Produce a copy of every line in the records that holds the string "adsorbate".

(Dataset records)
----
compound  method  remark  Gibbs adsorption energy within the harmonic approximation at 200 °C and 10 Pa [eV]  Gibbs adsorption energy within the harmonic approximation at 300 °C and 10 Pa [eV]  Gibbs adsorption energy within the harmonic approximation at 400 °C and 10 Pa [eV]
Al(N(CH3)2)2I adsorbed on Al-terminated θ-CuAl2(001)  optB88-vdW//rev-vdW-DF2  the same calculation in rev-vdW-DF2 missed its lab check on binding energies  -1.30  -0.97  -0.65
SiBr3I adsorbate on Mo3Si(110), Si-terminated  rev-vdW-DF2  this method missed its lab check on binding energies  0.42  0.68  0.94
HCl adsorbed on Si-terminated ZrSi2(021) (axes c < a < b)  r²SCAN+rVV10//rev-vdW-DF2  the same calculation in rev-vdW-DF2 missed its lab check on binding energies; some starts fell apart, so it may be short-lived  0.79  1.00  1.20
Al[CH3CH(CH2)CH3]2F adsorbate on the Al-terminated Al3Ta(110) slab  rev-vdW-DF2  this method missed its lab check on binding energies  -0.43  -0.12  0.19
----
**REPLY TO THE TASK**
SiBr3I adsorbate on Mo3Si(110), Si-terminated  rev-vdW-DF2  this method missed its lab check on binding energies  0.42  0.68  0.94
Al[CH3CH(CH2)CH3]2F adsorbate on the Al-terminated Al3Ta(110) slab  rev-vdW-DF2  this method missed its lab check on binding energies  -0.43  -0.12  0.19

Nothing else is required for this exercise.